What is being asked: What is needed here is every record, retyped without any change.

[[ Supplied material, beginning ]]

Calculated properties

Within LAK, L12 PdCu3 (Pm-3m, #221) (remark: not checked against measurements) is found to have a combined area of the spin-up and spin-down Fermi surfaces of 37.8 Å⁻², an average Fermi velocity of 8.85 ×10⁵ m/s and a DOS at EF of 0.371 states/(eV atom).
Within LAK, orthorhombic Mo-Pt compound MoPt2 (Immm, #71) (remark: not checked against measurements; the lattice has imaginary phonons at 295 K in one or more functionals) is found to have a combined area of the spin-up and spin-down Fermi surfaces of 36.2 Å⁻², an average Fermi velocity of 6.45 ×10⁵ m/s and a DOS at EF of 0.591 states/(eV atom).
cubic Os-Al compound OsAl (Pm-3m, #221) was studied in r²SCAN (remark: not checked against measurements), where its combined area of the spin-up and spin-down Fermi surfaces equals 54.7 Å⁻², its average Fermi velocity equals 8.44 ×10⁵ m/s and its DOS at EF equals 0.621 states/(eV atom).
hcp Pb (P63/mmc) was studied in r²SCAN (remark: not checked against measurements; the lattice has imaginary phonons at 295 K in one or more functionals), where its combined area of the spin-up and spin-down Fermi surfaces equals 35.6 Å⁻², its average Fermi velocity equals 13.7 ×10⁵ m/s and its DOS at EF equals 0.525 states/(eV atom).
L12 Ag3In was studied in r²SCAN (remark: not checked against measurements), where its combined area of the spin-up and spin-down Fermi surfaces equals 33.5 Å⁻², its average Fermi velocity equals 13.7 ×10⁵ m/s and its DOS at EF equals 0.289 states/(eV atom).
orthorhombic Mg-Cu compound Mg2Cu (Fddd, #70) (with a the shortest axis and c the longest) was studied in r²SCAN (remark: not checked against measurements), where its combined area of the spin-up and spin-down Fermi surfaces equals 21.7 Å⁻², its average Fermi velocity equals 9.43 ×10⁵ m/s and its DOS at EF equals 0.276 states/(eV atom).
C15 ZrMo2 (Fd-3m, #227) was studied in r2SCAN + SOC (remark: not checked against measurements), where its combined area of the spin-up and spin-down Fermi surfaces equals 25.4 Å⁻², its average Fermi velocity equals 6.33 ×10⁵ m/s and its DOS at EF equals 0.503 states/(eV atom).
rock-salt SnP (Fm-3m) was studied in r²SCAN (remark: not checked against measurements), where its combined area of the spin-up and spin-down Fermi surfaces equals 33.3 Å⁻², its average Fermi velocity equals 14.6 ×10⁵ m/s and its DOS at EF equals 0.305 states/(eV atom).
Within TASK, orthorhombic copper disulphide (Pnnm, #58) (remark: not checked against measurements) is found to have a combined area of the spin-up and spin-down Fermi surfaces of 25.0 Å⁻², an average Fermi velocity of 6.34 ×10⁵ m/s and a DOS at EF of 0.409 states/(eV atom).
D022 Al3Hf (D022 structure) was studied in TASK (remark: not checked against measurements), where its combined area of the spin-up and spin-down Fermi surfaces equals 20.0 Å⁻², its average Fermi velocity equals 8.41 ×10⁵ m/s and its DOS at EF equals 0.269 states/(eV atom).
epsilon-Ti2N (P42/mnm) was studied in r2SCAN + SOC (remark: not checked against measurements), where its combined area of the spin-up and spin-down Fermi surfaces equals 23.7 Å⁻², its average Fermi velocity equals 4.09 ×10⁵ m/s and its DOS at EF equals 0.454 states/(eV atom).
Within HSE, hexagonal Zr-Cu-Ga compound ZrCuGa (P6_3/mmc, #194) (remark: not checked against measurements; the lattice has imaginary phonons at 295 K in one or more functionals) is found to have a combined area of the spin-up and spin-down Fermi surfaces of 25.0 Å⁻², an average Fermi velocity of 5.12 ×10⁵ m/s and a DOS at EF of 0.610 states/(eV atom).
CaF2-type cobalt disilicide was studied in GGA-PBEsol (remark: not checked against measurements), where its combined area of the spin-up and spin-down Fermi surfaces equals 33.2 Å⁻², its average Fermi velocity equals 7.87 ×10⁵ m/s and its DOS at EF equals 0.338 states/(eV atom).
Within RPBE, CaAg (Cmcm) (remark: not checked against measurements) is found to have a combined area of the spin-up and spin-down Fermi surfaces of 20.9 Å⁻², an average Fermi velocity of 6.86 ×10⁵ m/s and a DOS at EF of 0.657 states/(eV atom).
cubic Li-Pt compound LiPt7 (Fm-3m, #225) was studied in LAK (remark: not checked against measurements), where its combined area of the spin-up and spin-down Fermi surfaces equals 55.9 Å⁻², its average Fermi velocity equals 5.43 ×10⁵ m/s and its DOS at EF equals 1.16 states/(eV atom).
Within RPBE, tetragonal hafnium cobalt silicide (HfCo2Si2) (I4/mmm, #139) (remark: not checked against measurements) is found to have a combined area of the spin-up and spin-down Fermi surfaces of 24.1 Å⁻², an average Fermi velocity of 4.73 ×10⁵ m/s and a DOS at EF of 0.488 states/(eV atom).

[[ Supplied material, end ]]

Task output:
Calculated properties

Within LAK, L12 PdCu3 (Pm-3m, #221) (remark: not checked against measurements) is found to have a combined area of the spin-up and spin-down Fermi surfaces of 37.8 Å⁻², an average Fermi velocity of 8.85 ×10⁵ m/s and a DOS at EF of 0.371 states/(eV atom).
Within LAK, orthorhombic Mo-Pt compound MoPt2 (Immm, #71) (remark: not checked against measurements; the lattice has imaginary phonons at 295 K in one or more functionals) is found to have a combined area of the spin-up and spin-down Fermi surfaces of 36.2 Å⁻², an average Fermi velocity of 6.45 ×10⁵ m/s and a DOS at EF of 0.591 states/(eV atom).
cubic Os-Al compound OsAl (Pm-3m, #221) was studied in r²SCAN (remark: not checked against measurements), where its combined area of the spin-up and spin-down Fermi surfaces equals 54.7 Å⁻², its average Fermi velocity equals 8.44 ×10⁵ m/s and its DOS at EF equals 0.621 states/(eV atom).
hcp Pb (P63/mmc) was studied in r²SCAN (remark: not checked against measurements; the lattice has imaginary phonons at 295 K in one or more functionals), where its combined area of the spin-up and spin-down Fermi surfaces equals 35.6 Å⁻², its average Fermi velocity equals 13.7 ×10⁵ m/s and its DOS at EF equals 0.525 states/(eV atom).
L12 Ag3In was studied in r²SCAN (remark: not checked against measurements), where its combined area of the spin-up and spin-down Fermi surfaces equals 33.5 Å⁻², its average Fermi velocity equals 13.7 ×10⁵ m/s and its DOS at EF equals 0.289 states/(eV atom).
orthorhombic Mg-Cu compound Mg2Cu (Fddd, #70) (with a the shortest axis and c the longest) was studied in r²SCAN (remark: not checked against measurements), where its combined area of the spin-up and spin-down Fermi surfaces equals 21.7 Å⁻², its average Fermi velocity equals 9.43 ×10⁵ m/s and its DOS at EF equals 0.276 states/(eV atom).
C15 ZrMo2 (Fd-3m, #227) was studied in r2SCAN + SOC (remark: not checked against measurements), where its combined area of the spin-up and spin-down Fermi surfaces equals 25.4 Å⁻², its average Fermi velocity equals 6.33 ×10⁵ m/s and its DOS at EF equals 0.503 states/(eV atom).
rock-salt SnP (Fm-3m) was studied in r²SCAN (remark: not checked against measurements), where its combined area of the spin-up and spin-down Fermi surfaces equals 33.3 Å⁻², its average Fermi velocity equals 14.6 ×10⁵ m/s and its DOS at EF equals 0.305 states/(eV atom).
Within TASK, orthorhombic copper disulphide (Pnnm, #58) (remark: not checked against measurements) is found to have a combined area of the spin-up and spin-down Fermi surfaces of 25.0 Å⁻², an average Fermi velocity of 6.34 ×10⁵ m/s and a DOS at EF of 0.409 states/(eV atom).
D022 Al3Hf (D022 structure) was studied in TASK (remark: not checked against measurements), where its combined area of the spin-up and spin-down Fermi surfaces equals 20.0 Å⁻², its average Fermi velocity equals 8.41 ×10⁵ m/s and its DOS at EF equals 0.269 states/(eV atom).
epsilon-Ti2N (P42/mnm) was studied in r2SCAN + SOC (remark: not checked against measurements), where its combined area of the spin-up and spin-down Fermi surfaces equals 23.7 Å⁻², its average Fermi velocity equals 4.09 ×10⁵ m/s and its DOS at EF equals 0.454 states/(eV atom).
Within HSE, hexagonal Zr-Cu-Ga compound ZrCuGa (P6_3/mmc, #194) (remark: not checked against measurements; the lattice has imaginary phonons at 295 K in one or more functionals) is found to have a combined area of the spin-up and spin-down Fermi surfaces of 25.0 Å⁻², an average Fermi velocity of 5.12 ×10⁵ m/s and a DOS at EF of 0.610 states/(eV atom).
CaF2-type cobalt disilicide was studied in GGA-PBEsol (remark: not checked against measurements), where its combined area of the spin-up and spin-down Fermi surfaces equals 33.2 Å⁻², its average Fermi velocity equals 7.87 ×10⁵ m/s and its DOS at EF equals 0.338 states/(eV atom).
Within RPBE, CaAg (Cmcm) (remark: not checked against measurements) is found to have a combined area of the spin-up and spin-down Fermi surfaces of 20.9 Å⁻², an average Fermi velocity of 6.86 ×10⁵ m/s and a DOS at EF of 0.657 states/(eV atom).
cubic Li-Pt compound LiPt7 (Fm-3m, #225) was studied in LAK (remark: not checked against measurements), where its combined area of the spin-up and spin-down Fermi surfaces equals 55.9 Å⁻², its average Fermi velocity equals 5.43 ×10⁵ m/s and its DOS at EF equals 1.16 states/(eV atom).
Within RPBE, tetragonal hafnium cobalt silicide (HfCo2Si2) (I4/mmm, #139) (remark: not checked against measurements) is found to have a combined area of the spin-up and spin-down Fermi surfaces of 24.1 Å⁻², an average Fermi velocity of 4.73 ×10⁵ m/s and a DOS at EF of 0.488 states/(eV atom).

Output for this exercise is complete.